Exercise brief. Report the lines of the data below that contain the string "hypothetical".

Stored records

=== Begin Enclosure ===

KTa$_{0.5}$Nb$_{0.5}$O$_3$/KSbO$_3$, pseudomorphic on KTaO$_3$(001) by an ML model of a dielectric-dependent hybrid + spin-orbit coupling (remark: this method failed a lab check) -> CBO (second layer − the first layer) -2.13 eV
β-Al$_{0.25}$In$_{0.5}$Ga$_{1.25}$O$_3$/β-Al$_{1.25}$In$_{0.25}$Ga$_{0.5}$O$_3$, pseudomorphic on β-In$_{0.5}$Ga$_{1.5}$O$_3$($\bar{2}$01) by an ML model of a dielectric-dependent hybrid + spin-orbit coupling (remark: this method failed a lab check) -> CBO (second layer − the first layer) 0.59 eV
SrTi$_{0.25}$Ge$_{0.75}$O$_3$/PbSn$_{0.5}$Ti$_{0.5}$O$_3$, pseudomorphic on LSAT(001) by an ML model of a dielectric-dependent hybrid + spin-orbit coupling (remark: this method failed a lab check) -> CBO (second layer − the first layer) -0.23 eV
NaTa$_{0.25}$Sb$_{0.75}$O$_3$/Sr$_{0.5}$Pb$_{0.5}$Hf$_{0.5}$Ge$_{0.5}$O$_3$, pseudomorphic on SrTiO$_3$(001) by an ML model of a dielectric-dependent hybrid + spin-orbit coupling (remark: this method failed a lab check) -> CBO (second layer − the first layer) 1.45 eV
La0.5Y0.5Al0.75Sc0.25O3/AgNbO3 on BiAl0.25Sc0.75O3(001) by an ML model of a dielectric-dependent hybrid + spin-orbit coupling (remark: this method failed a lab check) -> CBO (second layer − the first layer) -3.50 eV
β-AlGaO3/β-Al0.75Ga1.25O3 on β-Al0.5In0.5GaO3(−201) by an ML model of a dielectric-dependent hybrid + spin-orbit coupling (remark: this method failed a lab check) -> CBO (second layer − the first layer) -0.23 eV
LaScO$_3$/LaAl$_{0.5}$In$_{0.5}$O$_3$, pseudomorphic on SrTi$_{0.5}$Ge$_{0.5}$O$_3$(001) by an ML model of a dielectric-dependent hybrid + spin-orbit coupling (remark: this method failed a lab check) -> CBO (second layer − the first layer) 0.05 eV
NaNbO$_3$/La$_{0.5}$Bi$_{0.5}$Al$_{0.25}$Sc$_{0.75}$O$_3$, pseudomorphic on Ba$_{0.5}$Pb$_{0.5}$Zr$_{0.5}$Ti$_{0.5}$O$_3$(001) by an ML model of a dielectric-dependent hybrid + spin-orbit coupling (remark: this method failed a lab check) -> CBO (second layer − the first layer) 1.11 eV
KTa0.5Nb0.5O3/Ba0.5Sr0.5GeO3 on SrTiO3(001) by an ML model of a dielectric-dependent hybrid + spin-orbit coupling (remark: this method failed a lab check) -> CBO (second layer − the first layer) -1.44 eV
β-Al$_{0.5}$In$_{0.25}$Ga$_{1.25}$O$_3$/β-(Al$_{0.75}$In$_{0.25}$)$_2$O$_3$, pseudomorphic on β-Ga$_2$O$_3$(001) by an ML model of a dielectric-dependent hybrid + spin-orbit coupling (remark: this method failed a lab check) -> CBO (second layer − the first layer) 0.60 eV
Ba$_{0.5}$Pb$_{0.5}$SnO$_3$/KNbO$_3$, pseudomorphic on Sr$_{0.5}$Pb$_{0.5}$HfO$_3$(001) by an ML model of a dielectric-dependent hybrid + spin-orbit coupling (remark: this method failed a lab check) -> CBO (second layer − the first layer) -0.14 eV
CaZr$_{0.5}$Ge$_{0.5}$O$_3$/BiAlO$_3$, pseudomorphic on SrTiO$_3$(001) by an ML model of a dielectric-dependent hybrid + spin-orbit coupling (remark: this method failed a lab check) -> CBO (second layer − the first layer) -2.70 eV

Estimates, from a fitted model

# ML-estimated band-gap energy [eV]; ML-estimated bulk modulus [GPa]; ML-estimated thermal conductivity λ [W/(m K)]
Ba0.75Sr0.25Li2SnS4, 3.0 38.1 1.57
La0.77Ce0.23P3O9, 7.0 64 3.10
Na2SnSe3, 2.3 21.6 0.97
Tl6Ba(TeO5)2, 2.5 44.4 0.86
In2NiAg2C2S8, 2.0 33.0 0.92
thulium tantalate, 5.1 169 2.88
SbS0.92O0.08Br, 2.1 21.1 0.89
NaCa2.9Cs0.1C2O7F3, 6.8 66 1.40
Lu0.9Gd0.1NbO4, 4.9 180 2.81
CrC2O5, 3.2 38.9 5.2
Al0.67Se1.5O0.5, 2.3 22.9 1.73
Rb2CdW2O6, 1.5 91 2.69
P63mc Al0.64In0.13B0.23N, 4.5 199 7.3
Ge0.95Si0.05O2, 5.0 67 12.2
K0.95Rb0.05HgSb, 0.25 23.2 1.00
KV4H11O16, 3.0 30.8 1.72
Si0.006In0.994P, 1.4 70 40.9
NaSbTe3, 0.76 21.8 0.74
Na3GaSe3, 2.8 24.0 1.17
Al0.75In0.25As, 2.1 71 10.8
Al0.42In0.58P, 2.3 77 13.3
AgSe, 0.8 40.8 2.35
I-42m Mg2InAgS4, 2.8 57 2.00
Al0.84Ga0.16As, 2.2 74 20.4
Estimates, from a fitted model

Columns: ML-estimated bandgap [eV]; ML-estimated formation enthalpy per atom [eV per atom]; ML-estimated modulus of compression [GPa]; ML-estimated volume per atom [Å³]
CuSScSe3Zr: 0.8, -1.46, 66, 21.7
Sr3Sc6CdGa4S19: 2.4, -1.76, 60, 21.8
Al0.7Fe0.3NbO4: 2.7, -2.91, 190, 11.53
GeSeTe: 1.1, -0.22, 21.3, 29.5
CuKO3Zr: 3.0, -2.49, 78, 15.54
Cs4SrHg13S16: 1.6, -0.61, 36.6, 27.3
K2.94Cs0.06NdSi6O15: 6.6, -3.11, 58, 14.81
Br6Li3Sm: 5.0, -1.98, 21.5, 26.1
Estimates, from a fitted model

compound | ML-estimated band gap [electron-volts]
Er0.57Dy0.43VO4, 3.61
Gd4Se3O4, 1.81
OsAsSe, 0.99
Rb2HgTe2(H2O)2, 1.92
PrTi3N5, 1.03
Cs2Hf0.8Zr0.2Br6, 3.84
Fe2.51Al0.26O3.97Zn0.03 (Fd-3m), 2.12
Ag0.05Li0.95GaS2 (P-3m1), 3.78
# Output of a DFT surrogate for real and hypothetical materials

ML-r²SCAN run on PrOsPO (P4/nmm) finished: reflectance (550 nm) = 41.8 %
ML-r²SCAN run on MgHf₂Cr₃ (P6̄2m) finished: reflectance (550 nm) = 52.1 %
ML-r²SCAN run on Eu₃HgO (Pm3̄m) finished: reflectance (550 nm) = 42.0 %
ML-r²SCAN run on Zr₃Sc₃GaFeIr₄ (Cmmm) finished: reflectance (550 nm) = 46.7 %
ML-r²SCAN run on CaMnPd (Pnma) finished: reflectance (550 nm) = 53.0 %
ML-r²SCAN run on PtMgSi (Pnma) finished: reflectance (550 nm) = 57.1 %
ML-r²SCAN run on MgTaNb2 (P4/mmm) finished: reflectance (550 nm) = 57.1 %
ML-r²SCAN run on Sr₂Li₂In₃ (C2/m) finished: reflectance (550 nm) = 57.4 %
ML-r²SCAN run on La₃YAl₂Ga₂ (Pbam) finished: reflectance (550 nm) = 57.1 %
ML-r2SCAN+rVV10 run on La9Nd2Sn4Te3Pb3 (Cm) finished: reflectance (550 nm) = 40.3 %
ML-r²SCAN run on SrScRh₂ (P4/mmm) finished: reflectance (550 nm) = 46.5 %
ML-r²SCAN run on TiNbAl (Cmcm) finished: reflectance (550 nm) = 56.2 %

Q: What does ML-r2SCAN give for AlAg2BSe4 in No. 82 (remark: without LO-TO splitting)?
A: The highest optical phonon frequency at Γ is 521 cm^-1.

* Au1 Mo1 Ni4 [Pmmm]: ML-r2SCAN universal anisotropy factor A_U 0.99
* Pd16 Pt8 V3 [I4/mmm]: ML-r2SCAN universal anisotropy factor A_U 0.52
* Mn1 Ni2 S15 Ti9 [Imm2]: ML-r2SCAN universal anisotropy factor A_U 0.166
* ZrTaAs [Pmn21]: ML-r2SCAN universal anisotropy factor A_U 0.45
* Mg2V3Zn9Ru4 [Pm]: ML-r2SCAN universal anisotropy factor A_U 0.90
* Au2 Ir3 Ti4 [I4/mmm]: ML-r2SCAN universal anisotropy factor A_U 0.67
* Hf3 In3 Mn2 [P-62m]: ML-r2SCAN universal anisotropy factor A_U 0.264
* Fe2TiRhN [P4/mmm]: ML-r2SCAN universal anisotropy factor A_U 0.42
* Sr3Mo2O9 [C2/c]: ML-r2SCAN universal anisotropy factor A_U 0.52
* As1 P1 S4 [C2/c]: ML-r2SCAN+rVV10 universal anisotropy factor A_U 7.0
* KAuF4 [C2/c]: ML-r2SCAN+rVV10 universal anisotropy factor A_U 1.20
* Se8 Ta6 Tm1 [R-3]: ML-r2SCAN universal anisotropy factor A_U 0.47
* Cs2 S6 U1 Y2 [C2/m]: ML-r2SCAN+rVV10 universal anisotropy factor A_U 1.26
* Br1 Ce1 O4 Ru1 [Cmm2]: ML-r2SCAN+U universal anisotropy factor A_U 4.2
* MgScNi2Cu4 [Amm2]: ML-r2SCAN universal anisotropy factor A_U 0.79
* O7 Rh1 Y3 [Cmcm]: ML-r2SCAN universal anisotropy factor A_U 0.188
* Cd1 H6 N4 O4 Ti6 [P-1]: ML-r2SCAN+rVV10 universal anisotropy factor A_U 1.76
* Si6 V5 Zr5 [Amm2]: ML-r2SCAN universal anisotropy factor A_U 0.162
* In3 La1 Mg20 P16 [C222]: ML-r2SCAN universal anisotropy factor A_U 0.237
* Mo15 N26 Ta2 W7 [P-6m2]: ML-r2SCAN universal anisotropy factor A_U 0.086
* Sr3La2Bi9Rh6Au24 [P23]: ML-r2SCAN universal anisotropy factor A_U 0.274
* Au5 Sc6 Sn1 [Immm]: ML-r2SCAN universal anisotropy factor A_U 1.15
* Au1 Ga2 Zn1 Zr1 [I-4m2]: ML-r2SCAN universal anisotropy factor A_U 0.219
* As2 Au2 Ba1 Mg1 Si3 [P-1]: ML-r2SCAN universal anisotropy factor A_U 1.42
* Mg5O3 [I4/mmm]: ML-r2SCAN universal anisotropy factor A_U 0.52
* Ni1 Sb9 Th5 [P4/n]: ML-r2SCAN universal anisotropy factor A_U 0.174
* Ag1 Au3 Co4 [Fmmm]: ML-r2SCAN universal anisotropy factor A_U 1.65
* Al1 Ga1 Se4 Zn1 [I-4]: ML-r2SCAN+rVV10 universal anisotropy factor A_U 1.02
* Al3 Ga1 Hg1 P1 Sb2 [P1]: ML-r2SCAN+rVV10 universal anisotropy factor A_U 0.81
* Cu1 Ni2 Pt1 Y1 Zn4 [Pmmm]: ML-r2SCAN universal anisotropy factor A_U 0.32
* Ce1 Nb2 [I4/mmm]: ML-r2SCAN universal anisotropy factor A_U 1.24
* SrMn2CoNi2Ge4 [R3]: ML-r2SCAN universal anisotropy factor A_U 0.246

Estimates, from a fitted model

For each compound: ML-estimated average volume per atom [Å³]; ML-estimated Debye θ [kelvins]; ML-estimated formation energy [eV/atom]; ML-estimated Young's modulus [GPa]; ML-estimated volume modulus [GPa]
Ir₂RhFe₂ is 13.46 350 -0.10 296 237
KSbSe₃ is 30.5 150 -0.58 21.9 17.0
K2TeMoO6 is 16.55 270 -1.90 44.4 32.0
HgOSeYCl is 21.6 180 -1.99 54 46.7
GaTeH₁₂N₄ is 11.25 270 -0.31 20.4 15.1
Na₂LiCd₂F₇ is 12.91 320 -2.71 52 54
AlPd₃ is 14.33 330 -0.67 170 173
Sr5Y8Mn4O21 is 13.77 430 -3.30 163 128
Eu2MgO3 is 14.32 410 -3.13 161 115
Mg3MnO2(FeO3)2 is 10.18 630 -2.37 210 171
SbP₃Se₄F₆ is 21.6 170 -1.34 18.9 14.1
K2Li2Gd4Ta2O13 is 13.63 390 -3.22 140 102
ScFeCl₆ [P1̄, no. 2] is 24.7 220 -1.71 27.4 15.3
Rb₂NaNdB₂O₆ [Pbcm, no. 57] is 14.74 340 -2.74 69 63
Ta₂Re₂S₇ [Fd3̄m, no. 227] is 18.16 260 -0.91 110 81
CsPrNb₂O₇ is 15.18 360 -3.06 128 84
Sr₂ZnO₂Ru₂S₂ is 16.06 280 -1.56 115 88
La₃Co₃Si is 22.2 210 -0.35 57 56
HgO₂₄Si₇Yb₆ is 12.56 450 -3.32 169 142
EuFe₁₁Pd is 13.68 360 -0.03 164 126
GdB₂Ir₃ [P6/mmm, no. 191] is 13.36 370 -0.66 308 249
Sc2Al is 21.2 420 -0.45 110 75
Sn2MnSe3 is 25.4 190 -0.54 47.8 40.5
P₂CSe₂O₂F₂ is 19.94 170 -1.30 14.6 8.8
Estimates from a network trained on simulations for possibly hypothetical materials (not calculations):

Within ML-r²SCAN, dilute-limit Al incorporation in Ga in I-43m is found to have a solution energy E_sol (elemental solute reference) of 0.23 eV.

amorphous Si53Al37Ti10 oxide was studied in ML-r2SCAN+rVV10 (remark: a learned potential made the glass), where its elastic modulus (E) equals 84 GPa.

the Ti(Au) alloy at 800 K was studied in ML-r²SCAN, where its GB segregation free energy equals -0.33 eV.

a-Ge19As30Te11Se40 (at.%) was studied in ML-r2SCAN+D3 (remark: a learned potential made the glass), where its energy of formation equals -0.03 eV per atom.

Within ML-r2SCAN+rVV10 with HSE06 band edges, the P63/mmc BaAgP (10-10)/Fm-3m barium oxide (100) interface is found to have a valence band discontinuity ΔEv (positive if higher in BaAgP) of 2.02 eV.

Within ML-r²SCAN, the (111) Mg3RhPd surface in Cmcm is found to have a WF of 3.70 eV.

Within ML-r2SCAN+U, NbCu3Mo2O12 in P3 is found to have a mh of 9.7 m_e.

Within ML-r2SCAN+rVV10, C14H10I2N2 in P21/c is found to have a conduction-band effective mass of 4.3 m_e.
triclinic Ag8 Ba3 Sn10 Sr1 (P-1) by ML-r²SCAN -> plasma energy 3.05 eV
Sc4MnZn3 (P4/mmm) by ML-r²SCAN -> plasma energy 3.79 eV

crystal  symmetry  theory  B/G
Ba2Ge6Bi  P-3m1, trigonal  ML-r2SCAN  2.03
GaAg2SrS4  I-42m, tetragonal  ML-r2SCAN  2.44
Ca2Ru4Ga3Si  P-4m2  ML-r2SCAN  3.46
Hf3Sr5O13  P63/m, hexagonal  ML-r2SCAN  2.22
Pd3Ga4ScMgY2  P3m1, trigonal  ML-r2SCAN  2.72
Sn2Ag2Sr2Ba  R-3m, rhombohedral  ML-r2SCAN  1.54
PtCs2H4  P42/mnm, tetragonal  ML-r2SCAN  2.80
Ag4Ca3I4  Immm, orthorhombic  ML-r2SCAN  2.86
Sr6PtAg2N  P21/c  ML-r2SCAN  2.13
SrCaPd6  Pmm2  ML-r2SCAN  2.88
CoNi2SbO6  P1, triclinic  ML-r2SCAN+U  2.28
C10Au9NO6Zn  P-1  ML-r2SCAN+rVV10  3.34
SrCr2N4O14  C2, monoclinic  ML-r2SCAN+U  2.12
TbIr2Mo2  Fddd  ML-r2SCAN  3.04
Rh7Mo2SnTi8Ce  Cm, monoclinic  ML-r2SCAN  2.59
CuAlTiLa4  Imma  ML-r2SCAN  2.35
Y5CaTe8  I-4, tetragonal  ML-r2SCAN+rVV10  1.99
Th2CeAs  R-3m  ML-r2SCAN+rVV10  1.90
AuMo4Mg5  P4/mmm, tetragonal  ML-r2SCAN  1.94
Zn6Ga5Te12Au3Se2  I-42m, tetragonal  ML-r2SCAN+rVV10  2.43
Fe7Tc5P4Rh4  Pmc21  ML-r2SCAN  2.59
Al6Sr3F34  P21/m, monoclinic  ML-r2SCAN  1.91
Hf4O5N2  P1  ML-r2SCAN  2.03
Zn2Hf  Imma, orthorhombic  ML-r2SCAN  1.61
Formula & Space group & Theory & Absorption cross section per unit volume of a small sphere in water from 700 to 1350 nm [μm²/μm³] \\
\hline
tetragonal Pt₇SnSi₂ (platinum tin silicide) & #139 & ML-r2SCAN & 4.5 \\
orthorhombic Ag₃Al₂Ga₂Sr₄Zn₃ & #44 & ML-r2SCAN & 5.4 \\
Sc2Al3Ru3 & Pmna & ML-r2SCAN & 5.2 \\
NaVSe2 & R-3m & ML-r2SCAN & 4.2 \\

# Values estimated by a neural network for real and hypothetical materials (not first-principles results)

We ran ML-r2SCAN on Mg₂Si₈Pd₅Au₅ (space group R3̄) and found that its reflectance (550 nm) is 55.7 %.

We ran ML-r2SCAN on InSb₂Se (space group P4/mmm) and found that its reflectance (550 nm) is 64.4 %.

When Ag₂CuSc (space group P4mm) is calculated with ML-r2SCAN, the reflectance (550 nm) is 50.7 %.

We ran ML-r2SCAN on Sc5AlGa5Cu2 (space group Fmm2) and found that its reflectance (550 nm) is 49.6 %.

When Y₂Ni₂Sn (space group C2/c) is calculated with ML-r2SCAN, the reflectance (550 nm) is 51.3 %.

We ran ML-r2SCAN on Cs₂NaTa₅GeW₄ (space group I4/mmm) and found that its reflectance (550 nm) is 43.0 %.

When WPd₅S₄ (space group P4/mmm) is calculated with ML-r2SCAN, the reflectance (550 nm) is 45.1 %.

When LiRh₃Al₂ (space group Fm3̄) is calculated with ML-r2SCAN, the reflectance (550 nm) is 52.6 %.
Estimates, from a fitted model

This thesis concerns K0.0244Cu0.5856Al2.26O4, which has an ML-estimated maximum zone-centre phonon frequency of 880 cm-1.
One useful number: KGeCl3 has an ML-estimated highest Raman-active frequency of 330 wavenumbers.
Figure 3. Structure of AuAgC2N2, whose ML-estimated highest optical phonon frequency is 268 meV.
fwiw the ML-estimated highest optical mode frequency of CsPO5H4 is 332 meV
Parameter used for NbVP — ML-estimated highest phonon frequency: 52.4 meV
The ML-estimated highest phonon frequency of Cu2V2SrO8 is generally given as 920 cm⁻¹.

H-terminated diamond(001) with an yttrium dicarbide overlayer by ML-r2SCAN with HSE06 band edges (remark: this method failed a lab check) -> Schottky barrier height for electrons 3.96 eV
amorphous Si36Hf36Au28 oxide by ML-r2SCAN+rVV10 (remark: a learned potential made the glass) -> formation energy per atom (E_form) -2.81 eV per atom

formula	symmetry	method	negative ratio of transverse to axial strain
Sn3InRh4Sr2	Pnnm	ML-r²SCAN	0.357
SnAgLaSr	F-43m	ML-r²SCAN	0.273
Cu2NiLa	P-1	ML-r²SCAN	0.365
AsSr2SbO6	R3m	ML-r²SCAN	0.311
CrLa3Ge3	C2/m	ML-r²SCAN	0.241
PdAl5Ca6	P2_1/m	ML-r²SCAN	0.260
CuRhLaSi2	I-4m2	ML-r²SCAN	0.303
SrAl2ThO6	I4/mmm	ML-r²SCAN	0.240
CrAsPPd	C2	ML-r²SCAN	0.299
Rh3MnNb2	Cmmm	ML-r²SCAN	0.319
Pt4CeP2	Pnma	ML-r²SCAN	0.385
MgCa3Ge2O8	P-3m1	ML-r²SCAN	0.293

Estimates, from a fitted model

# ML-estimated thermal conductivity [W m⁻¹ K⁻¹]; ML-estimated shear modulus [GPa]; ML-estimated formation enthalpy [eV/atom]; ML-estimated Debye temperature [K]
Bi2Er6Ni: 3.4, 29, -0.64, 186
CuCr1.73Sn0.27S4: 1.9, 37, -0.77, 330
Al2HgTe4: 1.2, 18, -0.50, 182
SbTiMn: 9, 50, -0.43, 322
SrCr2B2: 9, 65, -0.22, 451
In4SnSe7: 0.78, 15, -0.58, 179
CaNi(SiS3)2: 2.0, 24, -1.11, 326
Ti(SeS3)2: 1.6, 10, -0.50, 205
Cs6Sr6Ga6Ge3N16: 1.5, 36, -0.63, 309
RbZrSbS4: 0.9, 15, -1.23, 210
Ca0.95Mg0.05CO3: 2.4, 35, -2.52, 502
PrH2ClO2: 1.6, 31, -2.34, 349
hexagonal CaPt (#187): 90, 31, -0.85, 227
BiCoK: 2.4, 12, -0.13, 150
OGeS6: 2.2, 9, -0.33, 221
rhombohedral Ca13Ti10H12O34F10 (#148): 2.3, 36, -3.00, 454
RhAs0.85Te0.15O4: 6.7, 51, -1.21, 399
TmCoSb: 2.4, 52, -0.74, 274
Sb2S2.95Se0.05: 1.1, 16, -0.29, 212
orthorhombic Ca3H2Mg (#63): 47, 19, -0.32, 372
PdSe1.9S0.1: 9, 21, -0.27, 200
rhombohedral MnSrTe3 (#148): 0.9, 17, -0.95, 178
SbV3O9: 3.0, 39, -2.22, 411
SmSi12Os4: 10, 110, -0.42, 487
Zn2SiS2Se2: 2.0, 26, -0.87, 284
Cs3Pr2B3O9: 1.3, 21, -2.91, 250
MgBe2TeAs4: 11, 37, -0.34, 343
MnVCoO4: 2.9, 45, -2.06, 444
cubic Fe2.24Co0.6O4 (#227): 7.5, 63, -1.64, 535
TiC4 (I41/amd): 54, 160, -0.13, 956
Ir3Sn2S2: 5.2, 65, -0.41, 264
Ba3Ga10Si3Se18S6: 0.65, 21, -1.07, 238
Estimates, from a fitted model

ML-estimated fundamental band gap [eV]
Br3RbTi | 1.9
Lu0.15Tm0.85VO4 | 3.7
Al0.8Ga0.2N | 5.3
R-3 GeBiTe3 | 0.13
Mn5CoSi2O10 | 4.5
Rb2AgBi(IBr2)2 | 2.1
Al0.79Ga0.21N | 5.3
P3BrO4 | 4.3
Eu2Al2S2O3 | 2.1
AlSnAsSe | 1.0
Bi2TeS2 | 0.33
Ce2(WSe4)3 | 1.1
R3m MoS1.74Te0.26 | 1.6
La0.94Ce0.06SbSe2S | 1.0
B3Ba10Cl3O13 | 4.9
Cd3K2S8Sn2 | 2.5
Cs3Bi1.35Sb0.65Br9 | 2.4
Hf0.1P0.9S3 | 2.5
CeH2C2 | 1.8
YbMn3AgS5 | 1.8
Ca4Ru3O10 | 0.47
P1 SrGe(IO3)4 | 4.1
Ga1.2Sb0.8Se0.15 | 0.67
RbIn(IO3)4 | 4.1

=== End Enclosure ===

Exercise response.
# Output of a DFT surrogate for real and hypothetical materials
Estimates from a network trained on simulations for possibly hypothetical materials (not calculations):
# Values estimated by a neural network for real and hypothetical materials (not first-principles results)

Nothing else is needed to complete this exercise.